Problem >> Your answer must be the listing, given again word for word.

Data extract >>
++++++

Estimated by a model fitted to DFT

compound	case	functional	migration barrier [eV]
3C-SiC	substitutional F on the C sublattice diffusing with a C vacancy, q = -1	estimated r2SCAN	3.96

++++++

Completed task >>
Estimated by a model fitted to DFT

compound	case	functional	migration barrier [eV]
3C-SiC	substitutional F on the C sublattice diffusing with a C vacancy, q = -1	estimated r2SCAN	3.96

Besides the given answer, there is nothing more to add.